List all lines of the data that include the string "next".

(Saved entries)
____________
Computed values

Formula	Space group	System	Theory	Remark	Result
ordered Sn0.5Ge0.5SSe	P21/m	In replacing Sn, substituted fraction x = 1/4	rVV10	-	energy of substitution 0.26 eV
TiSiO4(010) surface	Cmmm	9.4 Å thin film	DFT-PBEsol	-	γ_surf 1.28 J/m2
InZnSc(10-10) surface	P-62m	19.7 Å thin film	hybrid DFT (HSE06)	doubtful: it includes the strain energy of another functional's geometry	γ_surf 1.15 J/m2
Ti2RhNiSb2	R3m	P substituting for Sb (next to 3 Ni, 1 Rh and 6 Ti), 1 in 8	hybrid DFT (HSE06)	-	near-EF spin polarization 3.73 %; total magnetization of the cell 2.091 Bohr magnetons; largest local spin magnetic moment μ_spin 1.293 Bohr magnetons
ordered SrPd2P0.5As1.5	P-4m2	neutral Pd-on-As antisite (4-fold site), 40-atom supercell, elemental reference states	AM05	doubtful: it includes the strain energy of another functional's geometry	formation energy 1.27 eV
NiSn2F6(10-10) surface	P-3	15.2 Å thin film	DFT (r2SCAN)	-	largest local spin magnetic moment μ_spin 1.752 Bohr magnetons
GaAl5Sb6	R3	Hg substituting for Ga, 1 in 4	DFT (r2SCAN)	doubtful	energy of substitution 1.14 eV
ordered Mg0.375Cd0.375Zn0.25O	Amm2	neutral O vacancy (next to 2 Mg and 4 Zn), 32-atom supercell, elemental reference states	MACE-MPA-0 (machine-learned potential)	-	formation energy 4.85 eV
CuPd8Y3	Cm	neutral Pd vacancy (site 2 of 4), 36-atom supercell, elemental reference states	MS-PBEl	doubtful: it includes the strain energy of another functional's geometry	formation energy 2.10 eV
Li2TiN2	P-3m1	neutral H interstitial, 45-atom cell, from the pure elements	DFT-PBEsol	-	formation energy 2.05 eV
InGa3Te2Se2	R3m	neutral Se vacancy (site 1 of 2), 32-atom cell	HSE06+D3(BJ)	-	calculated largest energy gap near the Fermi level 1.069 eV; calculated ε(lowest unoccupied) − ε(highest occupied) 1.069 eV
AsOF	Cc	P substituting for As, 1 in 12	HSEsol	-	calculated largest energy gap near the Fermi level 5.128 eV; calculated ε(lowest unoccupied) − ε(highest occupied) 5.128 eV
____________
**Written response**
Ti2RhNiSb2	R3m	P substituting for Sb (next to 3 Ni, 1 Rh and 6 Ti), 1 in 8	hybrid DFT (HSE06)	-	near-EF spin polarization 3.73 %; total magnetization of the cell 2.091 Bohr magnetons; largest local spin magnetic moment μ_spin 1.293 Bohr magnetons
ordered Mg0.375Cd0.375Zn0.25O	Amm2	neutral O vacancy (next to 2 Mg and 4 Zn), 32-atom supercell, elemental reference states	MACE-MPA-0 (machine-learned potential)	-	formation energy 4.85 eV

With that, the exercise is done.